- _EXERCISE GOAL_
The expected output is a copy of every line in the records with the string "sheet".

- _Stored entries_
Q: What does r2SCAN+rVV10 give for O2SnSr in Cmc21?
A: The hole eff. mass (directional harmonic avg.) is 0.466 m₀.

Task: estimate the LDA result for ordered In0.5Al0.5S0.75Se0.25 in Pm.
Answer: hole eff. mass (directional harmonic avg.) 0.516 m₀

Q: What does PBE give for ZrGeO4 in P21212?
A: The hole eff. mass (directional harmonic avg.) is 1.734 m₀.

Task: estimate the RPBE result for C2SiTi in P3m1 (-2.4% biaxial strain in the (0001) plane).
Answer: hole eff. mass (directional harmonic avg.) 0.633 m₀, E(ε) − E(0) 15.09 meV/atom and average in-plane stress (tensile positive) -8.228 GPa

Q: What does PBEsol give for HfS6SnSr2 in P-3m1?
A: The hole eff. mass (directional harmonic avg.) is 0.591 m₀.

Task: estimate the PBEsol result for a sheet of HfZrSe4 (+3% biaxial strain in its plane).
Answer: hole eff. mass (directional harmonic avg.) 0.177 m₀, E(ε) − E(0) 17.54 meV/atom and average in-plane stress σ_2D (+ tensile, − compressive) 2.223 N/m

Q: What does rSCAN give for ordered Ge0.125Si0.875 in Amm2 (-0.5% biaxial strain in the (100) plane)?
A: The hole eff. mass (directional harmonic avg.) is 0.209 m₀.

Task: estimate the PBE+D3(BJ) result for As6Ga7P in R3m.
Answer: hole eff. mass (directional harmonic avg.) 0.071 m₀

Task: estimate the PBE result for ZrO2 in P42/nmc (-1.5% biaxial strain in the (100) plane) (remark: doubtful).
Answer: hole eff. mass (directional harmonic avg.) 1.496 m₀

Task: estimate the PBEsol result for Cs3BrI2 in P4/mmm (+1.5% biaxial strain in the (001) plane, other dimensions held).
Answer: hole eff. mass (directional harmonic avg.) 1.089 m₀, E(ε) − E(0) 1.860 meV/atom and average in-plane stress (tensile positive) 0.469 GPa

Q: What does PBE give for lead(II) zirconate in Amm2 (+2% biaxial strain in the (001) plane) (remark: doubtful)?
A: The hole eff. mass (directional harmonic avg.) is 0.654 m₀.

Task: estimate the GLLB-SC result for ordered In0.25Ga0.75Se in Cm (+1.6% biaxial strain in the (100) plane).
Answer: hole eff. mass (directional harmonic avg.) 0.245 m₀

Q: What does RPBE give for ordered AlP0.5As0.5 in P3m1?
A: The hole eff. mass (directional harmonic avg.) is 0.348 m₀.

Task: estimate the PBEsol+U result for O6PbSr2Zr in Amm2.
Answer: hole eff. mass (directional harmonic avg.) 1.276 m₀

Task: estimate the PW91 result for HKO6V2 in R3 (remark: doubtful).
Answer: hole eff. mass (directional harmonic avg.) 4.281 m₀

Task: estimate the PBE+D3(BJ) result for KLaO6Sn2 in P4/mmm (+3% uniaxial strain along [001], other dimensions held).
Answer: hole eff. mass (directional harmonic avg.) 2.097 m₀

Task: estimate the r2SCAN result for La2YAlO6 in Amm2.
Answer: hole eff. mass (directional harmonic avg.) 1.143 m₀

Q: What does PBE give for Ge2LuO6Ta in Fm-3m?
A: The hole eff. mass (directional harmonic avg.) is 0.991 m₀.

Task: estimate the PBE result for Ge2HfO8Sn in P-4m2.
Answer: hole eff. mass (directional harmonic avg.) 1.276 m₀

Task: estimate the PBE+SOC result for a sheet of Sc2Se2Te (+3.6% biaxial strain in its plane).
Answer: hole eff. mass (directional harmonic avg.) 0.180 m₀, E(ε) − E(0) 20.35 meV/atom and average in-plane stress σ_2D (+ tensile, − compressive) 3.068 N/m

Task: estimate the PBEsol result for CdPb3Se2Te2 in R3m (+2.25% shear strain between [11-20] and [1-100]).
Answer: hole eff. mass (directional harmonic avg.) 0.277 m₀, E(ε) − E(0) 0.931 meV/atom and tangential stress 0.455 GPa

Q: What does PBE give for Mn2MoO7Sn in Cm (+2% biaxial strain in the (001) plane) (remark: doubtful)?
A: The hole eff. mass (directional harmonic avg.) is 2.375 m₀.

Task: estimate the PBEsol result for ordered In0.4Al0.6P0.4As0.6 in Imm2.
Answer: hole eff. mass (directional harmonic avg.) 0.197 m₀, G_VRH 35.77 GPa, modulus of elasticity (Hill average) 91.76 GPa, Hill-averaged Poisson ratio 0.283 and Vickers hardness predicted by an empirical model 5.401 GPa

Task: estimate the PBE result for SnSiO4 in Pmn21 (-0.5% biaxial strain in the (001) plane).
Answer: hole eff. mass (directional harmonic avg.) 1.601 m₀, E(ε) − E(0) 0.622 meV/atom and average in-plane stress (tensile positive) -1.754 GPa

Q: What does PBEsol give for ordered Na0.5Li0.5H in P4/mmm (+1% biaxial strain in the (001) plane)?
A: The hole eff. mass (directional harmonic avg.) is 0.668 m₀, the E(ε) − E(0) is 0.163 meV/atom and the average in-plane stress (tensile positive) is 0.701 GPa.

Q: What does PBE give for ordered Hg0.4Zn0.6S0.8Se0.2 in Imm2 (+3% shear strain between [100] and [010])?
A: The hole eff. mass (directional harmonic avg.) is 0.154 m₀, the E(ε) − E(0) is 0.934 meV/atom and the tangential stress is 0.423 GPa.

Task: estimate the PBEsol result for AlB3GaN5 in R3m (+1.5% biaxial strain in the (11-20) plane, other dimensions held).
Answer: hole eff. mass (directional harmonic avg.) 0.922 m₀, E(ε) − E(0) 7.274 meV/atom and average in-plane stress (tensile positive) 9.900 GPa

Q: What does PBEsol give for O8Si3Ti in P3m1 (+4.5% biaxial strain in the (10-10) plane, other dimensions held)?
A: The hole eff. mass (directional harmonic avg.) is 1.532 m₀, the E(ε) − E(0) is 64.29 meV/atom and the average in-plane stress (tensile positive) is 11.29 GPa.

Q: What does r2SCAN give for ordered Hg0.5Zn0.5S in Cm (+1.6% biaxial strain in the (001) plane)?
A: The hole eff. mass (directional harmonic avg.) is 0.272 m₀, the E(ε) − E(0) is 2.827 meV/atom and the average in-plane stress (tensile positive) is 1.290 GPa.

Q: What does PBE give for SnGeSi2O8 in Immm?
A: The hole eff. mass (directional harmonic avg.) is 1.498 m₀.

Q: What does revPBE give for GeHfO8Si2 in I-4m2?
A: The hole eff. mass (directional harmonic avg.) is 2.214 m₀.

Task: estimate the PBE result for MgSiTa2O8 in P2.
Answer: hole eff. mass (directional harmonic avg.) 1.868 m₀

- _RESULT_
Task: estimate the PBEsol result for a sheet of HfZrSe4 (+3% biaxial strain in its plane).
Task: estimate the PBE+SOC result for a sheet of Sc2Se2Te (+3.6% biaxial strain in its plane).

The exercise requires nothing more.